*What needs to be done:* Below are several entries. Transcribe exactly those lines that fall from the one with "HfTi2Cr2N5; R3m; -;" through the one with "GdCuAl4Ge2; R-3m; -;", end lines included.

━━ Data listing

Simulation summary

compound; space group; system; method; remark; magnetic moment per atom [μB per atom]; observed
LaFeO3; Imma; -; HISS; -; 1.0; LaFeO3 (orthorhombic perovskite, Pnma): saturation moment per atom = 0.0088 μB (single crystal, in a saturating field, weak ferromagnetic moment of canted antiferromagnet, bulk)
Mn6SSeTe4; P3m1; -; DFT (r2SCAN); -; 2.5; -
MnFeCo3Ni3; C2/m; -; vdW-DF2; -; 1.5; -
C4H16Cl4FeN2; P2_1/c; under an applied pressure of 2 GPa; PBEsol+SOC; -; 0.1; -
DyCu2Si2; I4/mmm; under uniaxial strain of -1% in the [001] direction; PBEsol+SOC; -; 0.9; -
HoOF; R-3m; -; DD-RSH-CAM; -; 1.3; -
Sc3HfCo4; Pmmm; +1.5% biaxial strain in the (001) plane, other dimensions held; DFT (r2SCAN); -; 0.2; -
Sr3RuO6; C2/m; -0.5% uniaxial strain along [100]; DFT (r2SCAN); -; 0.2; -
Mn2ZnC; R-3m; -; optB86b-vdW; -; 1.0; -
C14H16Cu2N8S4; P-1; -; MN15; -; 0.0; -
HfTi2Cr2N5; R3m; -; r2SCAN+rVV10; -; 0.5; -
TlCdCrCl6; P312; -; vdW-DF2; -; 0.3; -
Sr2CoO3Cl; P4/nmm; spins ferromagnetic; HISS; -; 0.3; -
Fe5RuPd4; Cmmm; biaxially strained by -1% in the (100) plane; DFT (PBEsol); -; 1.5; -
Pd6NiBi; P4/mmm; -; hybrid DFT (HSE06); -; 0.3; -
Co2Pt2Ni3; Cmmm; -; DFT (r2SCAN); -; 1.0; -
RuGaO3; R-3; -; DFT (PBEsol); -; 0.2; -
Fe3PdPtNi7; Pmmm; -; DFT (r2SCAN); -; 1.3; -
GdCuAl4Ge2; R-3m; -; hybrid DFT (HSE06); -; 0.9; -
HfV3S5Te3; P3m1; -; DFT (LDA); -; 0.2; -
CuMoO4; Cmcm; -; WC; -; 0.2; -
TaRuFeIn; F-43m; at the lattice parameters of TaRuFeAl; r2SCAN+rVV10; -; 0.0; -
GaFe; Pm-3m; -; DFT (PBEsol); -; 0.3; -
pyrochlore Lu2V2O7; -; under an applied pressure of 8 GPa; DFT (r2SCAN); -; 0.2; Lu2V2O7 (pyrochlore, Fd-3m) at ambient pressure: saturation moment per atom = 0.169 μB (4.2 K)
Mn5Ir4; I4/mmm; at 3 GPa; HSE12s; not the ground state; 2.3; -
ReAu3Cu; C2/c; -3% biaxial (100) strain at constant perpendicular cell length; HSE12s; -; 0.5; -
C2H8MnN2O4Te2; P2_1/c; under an applied pressure of 8 GPa; PBEsol+SOC; -; 0.3; -
Mn3Si2Te6; P-31c; at 4.5 GPa; DFT (r2SCAN); not the ground state; 1.0; -
LaCr2SiGeC; P4mm; -; WC; -; 0.4; -
Mg2GdCu; I4/mmm; -; DFT (r2SCAN); -; 0.0; -
Ti8CoZn3; P4/mmm; -; AM05; -; 0.0; -
FeAu4Cu3; Pmmm; -; DFT (PBEsol); -; 0.4; -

━━━━

*Exercise solution:*
HfTi2Cr2N5; R3m; -; r2SCAN+rVV10; -; 0.5; -
TlCdCrCl6; P312; -; vdW-DF2; -; 0.3; -
Sr2CoO3Cl; P4/nmm; spins ferromagnetic; HISS; -; 0.3; -
Fe5RuPd4; Cmmm; biaxially strained by -1% in the (100) plane; DFT (PBEsol); -; 1.5; -
Pd6NiBi; P4/mmm; -; hybrid DFT (HSE06); -; 0.3; -
Co2Pt2Ni3; Cmmm; -; DFT (r2SCAN); -; 1.0; -
RuGaO3; R-3; -; DFT (PBEsol); -; 0.2; -
Fe3PdPtNi7; Pmmm; -; DFT (r2SCAN); -; 1.3; -
GdCuAl4Ge2; R-3m; -; hybrid DFT (HSE06); -; 0.9; -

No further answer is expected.